# What is needed
Look below for the line containing "## reaction of HCl with Ge(OH)$_2$(GeH$_3$)$_2$" and the line containing "reaction electronic energy: -60.1 kJ/mol"; repeat exactly those two lines and all lines between them, and nothing else.
[Start of section]
DFT results

## the aqueous reaction H3PO4 + In(OH)2(NHIn(OH)2(H2O))(H2O) → P(O)(OH)2(OIn(OH)2(H2O)) + In(OH)2(NH2)(H2O), undissociated molecules at 1 mol/L in pure water, no explicit solvent
r2SCAN-D4/SMD//B3LYP-D4 results
remark: checked against only a few measurements
reaction free energy at 25 °C: -48.0 kJ/mol

## the aqueous reaction H2O2 + Si(OH)2(SiH3)2 → H2O + Si(OH)2(SiH3)(OSiH3), undissociated molecules at 1 mol/L in pure water, no explicit solvent
PBE0-D3(BJ)/SMD//B3LYP-D4 results
remark: checked against only a few measurements
reaction free energy at 25 °C: -519.1 kJ/mol

## CH$_3$COOH(aq) + SiF$_2$(OSiH$_3$)$_2$(aq) → SiF$_2$(OSiH$_3$)(OC(O)(CH$_3$))(aq) + SiH$_3$(OH)(aq), 1 M undissociated species in pure water, implicit solvent only
DLPNO-CCSD(T)/CBS//B3LYP-D4 plus ωB97M-V/SMD solvation results
remark: checked against only a few measurements
reaction free energy at 25 °C: 40.7 kJ/mol

## reaction of HCl with Ge(OH)$_2$(GeH$_3$)$_2$ in water to give GeH$_4$ and GeCl(OH)$_2$(GeH$_3$), 1 M undissociated species in pure water, implicit solvent only
ωB97M-V/SMD//B3LYP-D4 results
remark: checked against only a few measurements
reaction free energy at 25 °C: -62.5 kJ/mol
reaction electronic energy: -60.1 kJ/mol

## reaction of H$_2$O with SiH(GeH$_3$)$_2$(SiH$_3$) in water to give SiH(OH)(GeH$_3$)(SiH$_3$) and GeH$_4$, 1 M undissociated species in pure water, implicit solvent only
DLPNO-CCSD(T)/CBS//B3LYP-D4 plus ωB97M-V/SMD solvation results
remark: checked against only a few measurements
reaction free energy at 25 °C: -41.5 kJ/mol

## the aqueous reaction H2O + Ge(SiH3)3(OSiH3) → Ge(OH)(SiH3)2(OSiH3) + SiH4, undissociated molecules at 1 mol/L in pure water, no explicit solvent
DLPNO-CCSD(T)/CBS//B3LYP-D4 plus ωB97M-V/SMD solvation results
remark: checked against only a few measurements
reaction free energy at 25 °C: -17.3 kJ/mol

## reaction of H$_2$O$_2$ with GaCl$_2$(NH$_2$)(H$_2$O) in water to give GaCl$_2$(ONH$_2$)(H$_2$O) and H$_2$O, 1 M undissociated species in pure water, implicit solvent only
PBE0-D3(BJ)/SMD//B3LYP-D4 results
remark: checked against only a few measurements
reaction free energy at 25 °C: -77.1 kJ/mol

## reaction of CH$_3$C(O)OOH with GeH$_2$(SiH$_3$)$_2$ in water to give CH$_3$COOH and GeH$_2$(SiH$_3$)(OSiH$_3$), 1 M undissociated species in pure water, implicit solvent only
ωB97M-V/SMD//B3LYP-D4 results
remark: checked against only a few measurements
reaction free energy at 25 °C: -421.8 kJ/mol
reaction electronic energy: -427.6 kJ/mol

## the aqueous reaction H2O + SiH(SiH3)2(SiH2OH) → SiH2(OH)2 + SiH2(SiH3)2, undissociated molecules at 1 mol/L in pure water, no explicit solvent
LC-ωPBE-D3(BJ)/SMD//B3LYP-D4 results
remark: checked against only a few measurements
reaction free energy at 25 °C: -94.2 kJ/mol

## reaction of H$_2$O with SiH(SiH$_3$)(OSiH$_3$)$_2$ in water to give SiH(OH)(OSiH$_3$)$_2$ and SiH$_4$, 1 M undissociated species in pure water, implicit solvent only
DLPNO-CCSD(T)/CBS//B3LYP-D4 plus ωB97M-V/SMD solvation results
remark: checked against only a few measurements
reaction free energy at 25 °C: -127.8 kJ/mol

## solution-phase reaction SiF$_4$ + H$_3$PO$_4$ → HF + SiF$_3$(OP(O)(OH)$_2$) with water as the solvent, 1 M undissociated species in pure water, implicit solvent only
r2SCAN-D4/SMD//B3LYP-D4 results
remark: checked against only a few measurements; the continuum hydrates HF too weakly
reaction free energy at 25 °C: 39.6 kJ/mol

## the aqueous reaction H3PO4 + Y(OH)2(OYF(OH)(H2O))(H2O) → YF(OH)(OP(O)(OH)2)(H2O) + Y(OH)3(H2O), undissociated molecules at 1 mol/L in pure water, no explicit solvent
PBE0-D3(BJ)/SMD//B3LYP-D4 results
remark: checked against only a few measurements
reaction free energy at 25 °C: -30.5 kJ/mol

## aqueous reaction H3PO4 + H8O12Si4 (SMILES O[Si]1(O)O[Si](O)(O)O[Si](O)(O)O[Si](O)(O)O1) → Si(OH)2(OP(O)(OH)2)(OSi(OH)2(OSi(OH)2(OSi(OH)3))), 1 M undissociated species in pure water, implicit solvent only
LC-ωPBE-D3(BJ)/SMD//B3LYP-D4 results
remark: checked against only a few measurements
reaction free energy at 25 °C: -1.5 kJ/mol

## aqueous-phase reaction of Al(OH)$_2$(NHAl(OH)$_2$(H$_2$O))(H$_2$O) with H$_2$O$_2$ to give Al(OH)$_2$(OOH)(H$_2$O) and Al(OH)$_2$(NH$_2$)(H$_2$O), 1 M undissociated species in pure water, implicit solvent only
ωB97M-V/C-PCM//B3LYP-D4 results
remark: checked against only a few measurements
reaction free energy at 25 °C: -14.1 kJ/mol

## reaction of CH$_3$C(O)OOH with SiH$_2$F(GeH$_3$) in water to give CH$_3$COOH and SiH$_2$F(OGeH$_3$), 1 M undissociated species in pure water, implicit solvent only
ωB97M-V/C-PCM//B3LYP-D4 results
remark: checked against only a few measurements
reaction free energy at 25 °C: -463.9 kJ/mol

## reaction of HOCl with SiH(SiH$_3$)$_3$ in water to give HCl and Si(OH)(SiH$_3$)$_3$, 1 M undissociated species in pure water, implicit solvent only
PBE0-D3(BJ)/SMD//B3LYP-D4 results
remark: checked against only a few measurements
reaction free energy at 25 °C: -302.2 kJ/mol

## aqueous reaction HF + H8N4Si2 (SMILES N[Si]1(N)N[SiH2]N1) → SiF(NH2)2(NHSiH2NH2), 1 M undissociated species in pure water, implicit solvent only
ωB97M-V/C-PCM//B3LYP-D4 results
remark: checked against only a few measurements
reaction free energy at 25 °C: -130.6 kJ/mol

## reaction H$_2$O$_2$ + Ti(OH)$_2$(OOH)(NHTi(OH)$_3$) → Ti(OH)$_2$(OOH)$_2$ + Ti(OH)$_3$(NH$_2$) in aqueous solution, 1 M undissociated species in pure water, implicit solvent only
LC-ωPBE-D3(BJ)/SMD//B3LYP-D4 results
remark: checked against only a few measurements
reaction free energy at 25 °C: -50.3 kJ/mol

## the aqueous reaction HF + GeH(OH)2(SiH3) → H2 + GeF(OH)2(SiH3), undissociated molecules at 1 mol/L in pure water, no explicit solvent
LC-ωPBE-D3(BJ)/SMD//B3LYP-D4 results
remark: checked against only a few measurements; the continuum hydrates HF too weakly
reaction free energy at 25 °C: -51.3 kJ/mol

## aqueous reaction H2O + Ga(OH)2(OGa(OH)2(H2O))(H2O) → Ga(OH)3(H2O) + Ga(OH)3(H2O), 1 M undissociated species in pure water, implicit solvent only
DLPNO-CCSD(T)/CBS//B3LYP-D4 plus ωB97M-V/SMD solvation results
remark: checked against only a few measurements
reaction free energy at 25 °C: 33.5 kJ/mol

## reaction of HCl with Ti(OH)$_3$(NH$_2$) in water to give NH$_3$ and TiCl(OH)$_3$, 1 M undissociated species in pure water, implicit solvent only
ωB97M-V/C-PCM//B3LYP-D4 results
remark: checked against only a few measurements
reaction free energy at 25 °C: -55.8 kJ/mol

## reaction of HF with Si(OH)$_3$(OSiH$_3$) in water to give SiH$_3$(OH) and SiF(OH)$_3$, 1 M undissociated species in pure water, implicit solvent only
LC-ωPBE-D3(BJ)/SMD//B3LYP-D4 results
remark: checked against only a few measurements; the continuum hydrates HF too weakly
reaction free energy at 25 °C: -26.5 kJ/mol

## the aqueous reaction H3PO4 + Ge(OH)3(NHGeH3) → P(O)(OH)2(OGe(OH)3) + GeH3(NH2), undissociated molecules at 1 mol/L in pure water, no explicit solvent
PBE0-D3(BJ)/SMD//B3LYP-D4 results
remark: checked against only a few measurements
reaction free energy at 25 °C: -8.1 kJ/mol

## the aqueous reaction H3PO4 + [Si(OH)3(OB(OH)3)]⁻ → Si(OH)3(OP(O)(OH)2) + [B(OH)4]⁻, undissociated molecules at 1 mol/L in pure water, no explicit solvent
DLPNO-CCSD(T)/CBS//B3LYP-D4 plus ωB97M-V/SMD solvation results
remark: checked against only a few measurements
reaction free energy at 25 °C: 16.8 kJ/mol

Within DFT-r2SCAN, the perfect dislocation of pure screw character in AsGa in F-43m, No. 216 (Burgers vector 1/2⟨110⟩, line along ⟨110⟩, core structure: shuffle set, in the middle of a six-membered ring, dipole array with cores 20 Å apart) (remark: the same calculation in HSE06 missed its lab check) is found to have an E_HOMO − E_VBM(bulk), with bulk E_g = 0.96 eV of 0.16 eV and a lowest unoccupied level relative to the bulk VBM (bulk band gap 0.96 eV) of 0.69 eV.
Within LAK on r²SCAN geometries, an O atom (neighbours Ga at 1.85 Å (which has 4 O), Zn at 2.00 Å (4 O), Zn at 2.08 Å (5 O), Zn at 2.28 Å (5 O); H at 2.00 Å; 2.0 Å from the defect) at interstitial H (charge 0; as H on metal; nearest metals Zn at 1.8 Å, Ga at 2.3 Å, Zn at 2.4 Å, Ga at 2.5 Å and Ga at 3.3 Å) in a-InGaZnO4 cooled at a rate of 270 × 10¹² K/s (remark: a learned potential made the glass; the structure isn't a minimum in HSE06; this form is never the stable one in HSE06) is found to have a local s spin magnetization inside the PAW sphere of 0.009 electrons and a l = 1 projected spin population in the atom's PAW augmentation sphere of 0.126 electrons.
Within ωB97M-V/SMD//B3LYP-D4, Si-O bond breaking by OH⁻(aq) in SiO2 modeled as a Si(OSiH3)3-OSiH3 cluster (3 additional explicit water molecules, 1 M etchant, associative mechanism) (remark: this method missed its lab check; the change with temperature is unreliable) is found to have a ΔG‡(80 °C, largest rise from reactants or any earlier minimum) of 66.8 kJ mol⁻¹ and a log10 of the Eyring rate constant per bond (s⁻¹) at 80 °C and 1 M etchant of 3.0.
Ti on Si's site next to a vacancy of Si in 4H-SiC in P63mc (4H polytype, charge -3, spin 1/2, on the hexagonal site of Si and the quasi-cubic site of Si, about C1 symmetry, nucleus: C with 3 Si at 1.83 Å, with the most spin) was studied in DD-PBE0 on HSE06 geometries, where its isotropic ¹³C hyperfine coupling constant equals 114 MHz, its axial component b of the carbon-13 hyperfine tensor (A∥ = a + 2b) equals 58.2 MHz and its spin density integrated over the atom's Voronoi cell equals 0.657 electrons.
Ge on B's site beside an adatom of H in free-standing monolayer h-BN was studied in r²SCAN+rVV10 (remark: depends on the cell's size; not checked against measurements), where its pair binding energy for neutral defects (positive = bound) equals 3.53 eV.
Within HISS, an O2 molecule at an interstitial site in amorphous InGaZnO with an In:Ga:Zn ratio of 2:3:1 (void-adjacent site whose q = 0 configuration is triplet O2 with neither O metal-bound) (remark: a learned potential made the glass; not checked against measurements, and a related check on crystals missed; one site in one model) is found to have an effective electron–electron correlation energy U of 0.20 eV.
Fe in an interstitial position in sapphire (Al2O3) (charge +1, spin 3/2, about Ci symmetry, nucleus: Al with 6 O at 1.84 to 1.98 Å, 3.69 Å from the atom with the most spin, mean of 2 alike) was studied in PBEsol on HSE06 geometries (remark: the isotropic part lacks core polarization), where its a_iso(²⁷Al) equals 1.78 MHz and its axial hyperfine coupling constant b of ²⁷Al with A∥ = a + 2b equals 0.45 MHz.
A surface Hf atom (bonded to 6 O, and to I of the adsorbate; 1.8 Å below the adsorbate-free surface's top heavy atom) beside the adsorbed product of the step O-H* + O-HfI3* → (O)2HfI2* + HI (earlier: HfI4 binds at O-H and loses I as HI) on hydroxylated monoclinic HfO2(-111), with 2.3 terminal OH and 2.3 bridging OH per nm² (coverage 0.76 per nm²) was studied in PBEsol ΔSCF on r²SCAN+rVV10 geometries (remark: its lab check passed, but had no case like this; the product may have lower forms; less sure for a transition metal in a compound), where its XPS chemical shift of Hf 4f7/2 from the substrate component equals 0.03 eV.
the H3PO4-aided aqueous reaction of water with the SiO2 model cluster Si(OSiH3)3-OSiH3 that breaks the Si–O bond (3 additional explicit water molecules, 1 M etchant, direct pathway without adduct formation) was studied in PBE0-D3(BJ)/SMD//B3LYP-D4 (remark: this method missed its lab check), where its G(reactant complex) − G(separated reactants) at 25 °C equals 25.9 kJ mol⁻¹, its Gibbs energy at 25 °C of the activated complex (forming Si···O, breaking Si···O, transfer of 4 H) minus that of the isolated reactants equals 90.5 kJ mol⁻¹ and its G(product complex) − G(separated reactants) at 25 °C equals 27.2 kJ mol⁻¹.
Pca2₁ HfO2 with Ce on 6.25% of cation sites, the dopants filling neighbouring cation planes one after another along b (Hf30Ce2O64 periodic cell, no epitaxial constraint, relaxed lattice) was studied in r²SCAN+rVV10, where its mean Bader net atomic charge on cerium equals 2.42 e, its mean Bader net atomic charge on hafnium equals 2.73 e and its mean Bader net atomic charge on oxygen equals -1.36 e.
an isolated neutral Ga–Ta atom pair (lowest state identified, spin-unrestricted SCF) was studied in scalar-relativistic MP2 (remark: unlike r2SCAN's), where its net number of unpaired spins at a separation of 1.5 Å equals 0.00, its net number of unpaired spins at a separation of 1.6 Å equals 0.00, its net number of unpaired spins at a separation of 2 Å equals 0.00 and its net number of unpaired spins at a separation of 2.2 Å equals 0.00.
Within DFT-r2SCAN, C in an interstitial position paired with B on a lattice site in c-Si (charge +1, C3v symmetry, local vibrational mode: the highest of 2, mainly a stretch of C-B) (remark: the structure may be metastable in r2SCAN) is found to have a harmonic isotope shift ν(¹³C) − ν(¹²C) for substitution of the defect C atom of -21.0 cm⁻¹ and an isotopic shift Δν in the harmonic approximation (¹⁰B relative to ¹¹B at the B atom of the defect) of 41.8 cm⁻¹.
[End of section]
# Finished task
## reaction of HCl with Ge(OH)$_2$(GeH$_3$)$_2$ in water to give GeH$_4$ and GeCl(OH)$_2$(GeH$_3$), 1 M undissociated species in pure water, implicit solvent only
ωB97M-V/SMD//B3LYP-D4 results
remark: checked against only a few measurements
reaction free energy at 25 °C: -62.5 kJ/mol
reaction electronic energy: -60.1 kJ/mol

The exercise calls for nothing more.